▸ **What the task asks**
From the data that follows, print exactly the lines starting at the one containing "Calculations on AlAsO4" and ending at the one containing "With mBJ, we"; include both of them and nothing more.

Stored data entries
+++

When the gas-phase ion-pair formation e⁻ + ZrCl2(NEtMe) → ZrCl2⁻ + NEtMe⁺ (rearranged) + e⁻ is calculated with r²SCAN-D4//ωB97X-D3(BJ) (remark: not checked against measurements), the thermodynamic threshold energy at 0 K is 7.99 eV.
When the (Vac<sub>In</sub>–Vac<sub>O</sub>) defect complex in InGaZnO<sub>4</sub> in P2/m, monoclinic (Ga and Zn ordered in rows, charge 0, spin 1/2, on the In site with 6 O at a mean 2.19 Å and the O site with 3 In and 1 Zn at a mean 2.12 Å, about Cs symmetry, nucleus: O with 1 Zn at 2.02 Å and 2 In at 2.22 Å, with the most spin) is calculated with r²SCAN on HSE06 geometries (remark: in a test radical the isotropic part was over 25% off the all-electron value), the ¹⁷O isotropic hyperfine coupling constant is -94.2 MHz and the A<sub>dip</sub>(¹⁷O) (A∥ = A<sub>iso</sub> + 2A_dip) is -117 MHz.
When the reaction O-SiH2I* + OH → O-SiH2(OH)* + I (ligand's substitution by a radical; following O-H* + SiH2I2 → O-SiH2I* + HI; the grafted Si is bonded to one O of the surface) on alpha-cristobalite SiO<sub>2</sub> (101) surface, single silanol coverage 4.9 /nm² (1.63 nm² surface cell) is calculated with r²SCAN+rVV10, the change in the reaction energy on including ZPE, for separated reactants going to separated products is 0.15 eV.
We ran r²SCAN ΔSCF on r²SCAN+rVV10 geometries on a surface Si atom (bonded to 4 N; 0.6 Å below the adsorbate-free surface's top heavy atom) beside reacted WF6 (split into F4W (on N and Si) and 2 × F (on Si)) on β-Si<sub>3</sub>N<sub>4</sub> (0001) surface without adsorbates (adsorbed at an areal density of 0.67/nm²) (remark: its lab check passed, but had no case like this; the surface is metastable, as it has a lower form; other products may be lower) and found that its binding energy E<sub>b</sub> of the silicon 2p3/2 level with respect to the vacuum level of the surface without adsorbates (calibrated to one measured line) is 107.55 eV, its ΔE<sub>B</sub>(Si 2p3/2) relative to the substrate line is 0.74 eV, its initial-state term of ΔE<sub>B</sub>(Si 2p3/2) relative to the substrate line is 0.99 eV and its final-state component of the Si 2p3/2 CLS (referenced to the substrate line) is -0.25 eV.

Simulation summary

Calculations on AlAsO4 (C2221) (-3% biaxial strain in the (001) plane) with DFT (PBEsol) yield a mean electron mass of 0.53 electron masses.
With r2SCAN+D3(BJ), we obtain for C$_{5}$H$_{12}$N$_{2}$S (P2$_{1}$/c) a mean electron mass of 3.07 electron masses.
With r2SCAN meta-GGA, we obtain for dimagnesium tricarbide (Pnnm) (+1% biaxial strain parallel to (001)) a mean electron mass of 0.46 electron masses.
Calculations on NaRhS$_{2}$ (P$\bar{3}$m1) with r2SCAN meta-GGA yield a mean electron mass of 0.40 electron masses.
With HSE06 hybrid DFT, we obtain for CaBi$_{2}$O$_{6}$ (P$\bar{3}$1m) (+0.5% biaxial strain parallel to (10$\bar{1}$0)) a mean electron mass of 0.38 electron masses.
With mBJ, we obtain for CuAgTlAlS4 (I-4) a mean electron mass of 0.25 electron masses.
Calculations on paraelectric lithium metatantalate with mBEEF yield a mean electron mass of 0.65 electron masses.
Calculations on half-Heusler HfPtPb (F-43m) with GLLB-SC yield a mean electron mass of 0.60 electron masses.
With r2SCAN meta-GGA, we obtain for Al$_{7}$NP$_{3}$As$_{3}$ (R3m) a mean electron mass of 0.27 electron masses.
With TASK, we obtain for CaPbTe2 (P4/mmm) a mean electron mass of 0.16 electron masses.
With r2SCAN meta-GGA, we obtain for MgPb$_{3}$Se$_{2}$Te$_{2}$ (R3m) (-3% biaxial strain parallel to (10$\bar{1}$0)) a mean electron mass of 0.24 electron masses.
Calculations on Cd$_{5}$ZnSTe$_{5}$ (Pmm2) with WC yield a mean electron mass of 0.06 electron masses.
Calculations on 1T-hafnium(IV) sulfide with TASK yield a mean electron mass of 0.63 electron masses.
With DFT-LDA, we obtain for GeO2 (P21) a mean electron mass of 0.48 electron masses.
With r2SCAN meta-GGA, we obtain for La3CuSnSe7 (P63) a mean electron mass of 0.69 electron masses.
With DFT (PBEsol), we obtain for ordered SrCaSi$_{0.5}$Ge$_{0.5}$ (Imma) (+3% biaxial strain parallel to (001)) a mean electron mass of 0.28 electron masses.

+++

▸ **Output of the exercise**
Calculations on AlAsO4 (C2221) (-3% biaxial strain in the (001) plane) with DFT (PBEsol) yield a mean electron mass of 0.53 electron masses.
With r2SCAN+D3(BJ), we obtain for C$_{5}$H$_{12}$N$_{2}$S (P2$_{1}$/c) a mean electron mass of 3.07 electron masses.
With r2SCAN meta-GGA, we obtain for dimagnesium tricarbide (Pnnm) (+1% biaxial strain parallel to (001)) a mean electron mass of 0.46 electron masses.
Calculations on NaRhS$_{2}$ (P$\bar{3}$m1) with r2SCAN meta-GGA yield a mean electron mass of 0.40 electron masses.
With HSE06 hybrid DFT, we obtain for CaBi$_{2}$O$_{6}$ (P$\bar{3}$1m) (+0.5% biaxial strain parallel to (10$\bar{1}$0)) a mean electron mass of 0.38 electron masses.
With mBJ, we obtain for CuAgTlAlS4 (I-4) a mean electron mass of 0.25 electron masses.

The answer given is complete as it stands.